* Work item: Reproduce all of the listing below without alteration.

Data segment Block Start

DFT results

HSE gives Sc2GaN3 in Immm (+2.4% biaxial strain in the (001) plane) a calculated smallest direct gap of 2.996 eV.

r²SCAN gives Cs3Bi3Se5S in Cm a highest Γ-point phonon frequency of the simulation cell of 198.0 cm⁻¹ and a ΔH_mix relative to CsBiSe2 (R3m) and CsBiS2 (R3m) of 1.676 meV/atom.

Data segment Block End

* Exercise output:
DFT results

HSE gives Sc2GaN3 in Immm (+2.4% biaxial strain in the (001) plane) a calculated smallest direct gap of 2.996 eV.

r²SCAN gives Cs3Bi3Se5S in Cm a highest Γ-point phonon frequency of the simulation cell of 198.0 cm⁻¹ and a ΔH_mix relative to CsBiSe2 (R3m) and CsBiS2 (R3m) of 1.676 meV/atom.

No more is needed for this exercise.